*The task*
Give back an exact copy of the lines from the start of the material through the line bearing "Si -3.655 -2.371 -16.938". Include both ends and nothing else.

*Supplied records*
[Start of Attachment]
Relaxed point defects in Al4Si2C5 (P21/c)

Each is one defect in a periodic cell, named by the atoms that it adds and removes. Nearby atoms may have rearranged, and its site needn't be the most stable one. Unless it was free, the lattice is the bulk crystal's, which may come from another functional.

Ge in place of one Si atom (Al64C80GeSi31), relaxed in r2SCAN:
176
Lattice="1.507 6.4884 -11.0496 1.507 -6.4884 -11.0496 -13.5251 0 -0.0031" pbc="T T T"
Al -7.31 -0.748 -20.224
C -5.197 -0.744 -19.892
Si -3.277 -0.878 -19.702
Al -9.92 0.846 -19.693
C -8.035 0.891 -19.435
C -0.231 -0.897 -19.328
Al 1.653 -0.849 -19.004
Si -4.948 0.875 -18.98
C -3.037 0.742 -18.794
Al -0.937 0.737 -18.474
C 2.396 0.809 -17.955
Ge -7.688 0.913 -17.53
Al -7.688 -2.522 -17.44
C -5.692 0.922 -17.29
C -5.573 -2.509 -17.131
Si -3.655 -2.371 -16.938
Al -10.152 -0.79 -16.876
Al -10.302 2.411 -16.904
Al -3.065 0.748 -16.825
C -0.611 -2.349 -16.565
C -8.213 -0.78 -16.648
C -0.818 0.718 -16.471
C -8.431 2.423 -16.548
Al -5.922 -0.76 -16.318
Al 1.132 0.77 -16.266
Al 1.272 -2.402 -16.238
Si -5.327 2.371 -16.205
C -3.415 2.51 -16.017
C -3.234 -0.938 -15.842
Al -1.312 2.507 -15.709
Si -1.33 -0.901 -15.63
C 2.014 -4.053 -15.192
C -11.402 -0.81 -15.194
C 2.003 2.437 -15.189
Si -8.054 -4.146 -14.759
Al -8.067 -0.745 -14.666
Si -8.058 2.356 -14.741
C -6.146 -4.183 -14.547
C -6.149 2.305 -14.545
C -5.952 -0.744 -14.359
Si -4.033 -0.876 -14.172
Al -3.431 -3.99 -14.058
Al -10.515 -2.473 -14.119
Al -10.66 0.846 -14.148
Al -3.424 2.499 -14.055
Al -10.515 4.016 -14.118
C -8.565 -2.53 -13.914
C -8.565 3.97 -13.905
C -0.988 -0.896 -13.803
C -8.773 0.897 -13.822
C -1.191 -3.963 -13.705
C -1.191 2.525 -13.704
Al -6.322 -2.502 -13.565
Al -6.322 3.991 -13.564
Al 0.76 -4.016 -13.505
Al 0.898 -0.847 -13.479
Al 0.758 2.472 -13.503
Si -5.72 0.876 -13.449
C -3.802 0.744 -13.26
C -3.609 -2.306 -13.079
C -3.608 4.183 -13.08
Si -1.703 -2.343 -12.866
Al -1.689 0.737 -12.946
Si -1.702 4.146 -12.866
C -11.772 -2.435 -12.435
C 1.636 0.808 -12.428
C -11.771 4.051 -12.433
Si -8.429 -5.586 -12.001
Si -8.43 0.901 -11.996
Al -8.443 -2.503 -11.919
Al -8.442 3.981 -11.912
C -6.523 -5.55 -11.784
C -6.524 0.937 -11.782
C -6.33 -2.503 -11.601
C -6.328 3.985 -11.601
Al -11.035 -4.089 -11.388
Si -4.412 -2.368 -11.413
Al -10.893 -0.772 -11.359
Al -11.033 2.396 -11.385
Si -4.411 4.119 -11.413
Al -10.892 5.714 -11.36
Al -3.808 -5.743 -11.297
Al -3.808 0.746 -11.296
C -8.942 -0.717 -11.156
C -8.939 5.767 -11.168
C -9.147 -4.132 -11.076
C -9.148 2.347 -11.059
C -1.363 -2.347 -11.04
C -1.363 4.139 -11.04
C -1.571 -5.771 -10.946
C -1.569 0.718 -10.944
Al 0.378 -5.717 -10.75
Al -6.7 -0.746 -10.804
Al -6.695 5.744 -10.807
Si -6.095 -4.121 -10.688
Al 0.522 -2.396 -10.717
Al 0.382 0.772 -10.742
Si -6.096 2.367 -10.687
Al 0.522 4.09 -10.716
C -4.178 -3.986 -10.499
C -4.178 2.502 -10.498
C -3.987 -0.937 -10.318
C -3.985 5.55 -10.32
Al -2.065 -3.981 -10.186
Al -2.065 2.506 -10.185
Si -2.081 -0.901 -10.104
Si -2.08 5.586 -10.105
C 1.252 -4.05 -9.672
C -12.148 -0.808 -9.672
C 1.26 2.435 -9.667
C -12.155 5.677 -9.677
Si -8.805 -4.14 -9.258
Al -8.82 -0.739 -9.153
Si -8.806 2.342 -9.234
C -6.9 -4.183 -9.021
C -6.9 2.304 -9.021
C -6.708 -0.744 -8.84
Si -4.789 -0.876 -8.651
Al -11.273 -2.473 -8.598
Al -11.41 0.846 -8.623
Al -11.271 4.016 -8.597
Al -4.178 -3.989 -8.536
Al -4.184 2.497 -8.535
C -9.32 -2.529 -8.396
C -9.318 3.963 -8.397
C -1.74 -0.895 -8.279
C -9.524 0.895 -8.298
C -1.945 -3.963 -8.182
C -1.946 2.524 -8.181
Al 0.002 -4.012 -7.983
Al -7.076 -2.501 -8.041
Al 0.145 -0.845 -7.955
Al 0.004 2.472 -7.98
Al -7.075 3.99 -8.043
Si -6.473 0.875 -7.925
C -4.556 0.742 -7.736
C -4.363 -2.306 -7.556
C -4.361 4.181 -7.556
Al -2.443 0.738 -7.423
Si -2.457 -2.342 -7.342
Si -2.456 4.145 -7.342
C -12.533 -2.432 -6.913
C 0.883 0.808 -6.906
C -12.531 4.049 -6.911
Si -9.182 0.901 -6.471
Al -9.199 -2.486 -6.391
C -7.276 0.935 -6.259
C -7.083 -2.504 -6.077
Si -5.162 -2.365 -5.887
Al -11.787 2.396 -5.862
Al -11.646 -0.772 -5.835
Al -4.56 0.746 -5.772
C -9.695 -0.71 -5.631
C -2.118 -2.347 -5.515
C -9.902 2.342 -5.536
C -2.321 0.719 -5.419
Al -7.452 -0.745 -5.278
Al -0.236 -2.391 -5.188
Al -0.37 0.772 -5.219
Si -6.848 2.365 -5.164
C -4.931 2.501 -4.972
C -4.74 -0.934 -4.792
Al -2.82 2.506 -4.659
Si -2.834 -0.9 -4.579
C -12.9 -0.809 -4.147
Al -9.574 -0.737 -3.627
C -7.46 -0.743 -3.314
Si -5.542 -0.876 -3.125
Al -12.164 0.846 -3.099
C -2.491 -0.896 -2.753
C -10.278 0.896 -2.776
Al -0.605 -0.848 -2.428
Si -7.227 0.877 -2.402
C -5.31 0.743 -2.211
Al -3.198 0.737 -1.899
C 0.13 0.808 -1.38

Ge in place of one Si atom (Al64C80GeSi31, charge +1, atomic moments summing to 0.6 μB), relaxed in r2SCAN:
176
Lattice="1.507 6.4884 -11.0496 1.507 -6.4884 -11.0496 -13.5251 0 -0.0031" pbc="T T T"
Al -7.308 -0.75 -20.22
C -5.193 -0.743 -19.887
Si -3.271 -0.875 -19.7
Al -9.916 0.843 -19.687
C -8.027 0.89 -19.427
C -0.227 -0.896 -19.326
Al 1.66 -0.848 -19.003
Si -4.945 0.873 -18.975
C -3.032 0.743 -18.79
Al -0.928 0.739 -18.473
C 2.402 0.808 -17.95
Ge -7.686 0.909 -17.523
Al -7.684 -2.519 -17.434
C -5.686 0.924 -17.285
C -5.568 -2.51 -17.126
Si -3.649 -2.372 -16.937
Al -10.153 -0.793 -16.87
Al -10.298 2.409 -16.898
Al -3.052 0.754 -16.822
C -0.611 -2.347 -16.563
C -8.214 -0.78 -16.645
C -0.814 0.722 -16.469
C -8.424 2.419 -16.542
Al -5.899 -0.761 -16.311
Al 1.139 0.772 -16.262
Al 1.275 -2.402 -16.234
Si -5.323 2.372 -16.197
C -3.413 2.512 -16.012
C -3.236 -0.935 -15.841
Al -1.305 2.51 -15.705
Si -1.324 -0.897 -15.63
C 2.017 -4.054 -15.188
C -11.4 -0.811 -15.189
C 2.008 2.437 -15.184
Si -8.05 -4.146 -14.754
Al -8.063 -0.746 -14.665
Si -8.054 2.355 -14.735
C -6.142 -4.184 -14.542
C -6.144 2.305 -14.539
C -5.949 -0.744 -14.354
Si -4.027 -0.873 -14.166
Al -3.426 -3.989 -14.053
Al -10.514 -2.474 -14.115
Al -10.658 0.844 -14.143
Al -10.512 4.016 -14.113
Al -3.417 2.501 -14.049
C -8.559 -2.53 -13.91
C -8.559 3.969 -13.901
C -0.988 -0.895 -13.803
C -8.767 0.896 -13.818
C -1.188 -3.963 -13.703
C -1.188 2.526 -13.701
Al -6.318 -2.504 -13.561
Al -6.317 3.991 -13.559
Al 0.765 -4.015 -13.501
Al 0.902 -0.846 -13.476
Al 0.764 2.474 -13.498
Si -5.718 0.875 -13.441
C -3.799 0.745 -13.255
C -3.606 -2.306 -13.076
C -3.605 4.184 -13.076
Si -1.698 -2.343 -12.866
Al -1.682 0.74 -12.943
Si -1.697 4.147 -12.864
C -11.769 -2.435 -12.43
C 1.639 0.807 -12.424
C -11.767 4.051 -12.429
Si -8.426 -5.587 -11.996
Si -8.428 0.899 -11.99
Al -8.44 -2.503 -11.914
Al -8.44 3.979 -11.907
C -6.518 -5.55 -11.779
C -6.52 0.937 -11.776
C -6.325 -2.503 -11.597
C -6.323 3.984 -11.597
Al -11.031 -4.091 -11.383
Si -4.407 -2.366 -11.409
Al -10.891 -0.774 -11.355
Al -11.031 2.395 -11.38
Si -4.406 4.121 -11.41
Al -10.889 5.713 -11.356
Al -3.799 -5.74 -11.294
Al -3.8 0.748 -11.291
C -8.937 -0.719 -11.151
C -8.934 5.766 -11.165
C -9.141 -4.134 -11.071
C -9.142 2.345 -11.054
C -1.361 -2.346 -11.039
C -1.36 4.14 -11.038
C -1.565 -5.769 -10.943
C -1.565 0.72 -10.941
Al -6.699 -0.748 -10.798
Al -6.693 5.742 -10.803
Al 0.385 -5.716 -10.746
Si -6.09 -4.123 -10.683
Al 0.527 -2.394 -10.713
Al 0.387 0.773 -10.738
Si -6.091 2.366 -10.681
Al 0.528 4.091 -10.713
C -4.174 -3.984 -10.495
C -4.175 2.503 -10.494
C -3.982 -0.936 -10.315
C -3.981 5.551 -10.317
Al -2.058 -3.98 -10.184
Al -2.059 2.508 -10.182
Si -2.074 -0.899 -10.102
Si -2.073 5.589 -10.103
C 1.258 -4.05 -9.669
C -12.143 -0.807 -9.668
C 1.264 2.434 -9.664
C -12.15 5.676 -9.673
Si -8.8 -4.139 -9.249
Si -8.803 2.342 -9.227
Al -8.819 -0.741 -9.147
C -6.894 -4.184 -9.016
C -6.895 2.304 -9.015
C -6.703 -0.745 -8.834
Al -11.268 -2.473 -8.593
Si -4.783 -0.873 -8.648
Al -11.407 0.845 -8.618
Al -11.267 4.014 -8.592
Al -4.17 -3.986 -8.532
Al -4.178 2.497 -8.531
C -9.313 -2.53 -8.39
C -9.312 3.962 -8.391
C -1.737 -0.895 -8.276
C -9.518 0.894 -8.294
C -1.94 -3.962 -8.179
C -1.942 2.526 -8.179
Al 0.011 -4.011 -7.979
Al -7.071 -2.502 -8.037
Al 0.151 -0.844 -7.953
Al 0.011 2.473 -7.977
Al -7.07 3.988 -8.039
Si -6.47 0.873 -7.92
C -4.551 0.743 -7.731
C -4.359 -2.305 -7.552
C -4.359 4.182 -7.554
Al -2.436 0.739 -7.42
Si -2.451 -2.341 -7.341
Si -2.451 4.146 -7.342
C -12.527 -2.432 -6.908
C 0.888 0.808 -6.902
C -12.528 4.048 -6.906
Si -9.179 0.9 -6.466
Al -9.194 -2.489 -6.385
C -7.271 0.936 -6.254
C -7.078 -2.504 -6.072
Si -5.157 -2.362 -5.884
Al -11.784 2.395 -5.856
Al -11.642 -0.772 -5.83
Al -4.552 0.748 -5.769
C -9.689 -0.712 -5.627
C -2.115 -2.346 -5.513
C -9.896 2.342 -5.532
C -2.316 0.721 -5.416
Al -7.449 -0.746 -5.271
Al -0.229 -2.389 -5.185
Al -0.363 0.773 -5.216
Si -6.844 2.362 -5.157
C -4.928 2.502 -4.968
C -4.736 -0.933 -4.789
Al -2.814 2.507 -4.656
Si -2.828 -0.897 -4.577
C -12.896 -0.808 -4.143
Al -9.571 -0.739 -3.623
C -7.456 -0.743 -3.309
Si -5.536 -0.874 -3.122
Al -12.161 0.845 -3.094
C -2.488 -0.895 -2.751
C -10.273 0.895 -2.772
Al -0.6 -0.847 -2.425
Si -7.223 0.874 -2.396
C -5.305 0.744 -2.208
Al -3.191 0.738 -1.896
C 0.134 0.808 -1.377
[End of Attachment]
*Exercise result*
Relaxed point defects in Al4Si2C5 (P21/c)

Each is one defect in a periodic cell, named by the atoms that it adds and removes. Nearby atoms may have rearranged, and its site needn't be the most stable one. Unless it was free, the lattice is the bulk crystal's, which may come from another functional.

Ge in place of one Si atom (Al64C80GeSi31), relaxed in r2SCAN:
176
Lattice="1.507 6.4884 -11.0496 1.507 -6.4884 -11.0496 -13.5251 0 -0.0031" pbc="T T T"
Al -7.31 -0.748 -20.224
C -5.197 -0.744 -19.892
Si -3.277 -0.878 -19.702
Al -9.92 0.846 -19.693
C -8.035 0.891 -19.435
C -0.231 -0.897 -19.328
Al 1.653 -0.849 -19.004
Si -4.948 0.875 -18.98
C -3.037 0.742 -18.794
Al -0.937 0.737 -18.474
C 2.396 0.809 -17.955
Ge -7.688 0.913 -17.53
Al -7.688 -2.522 -17.44
C -5.692 0.922 -17.29
C -5.573 -2.509 -17.131
Si -3.655 -2.371 -16.938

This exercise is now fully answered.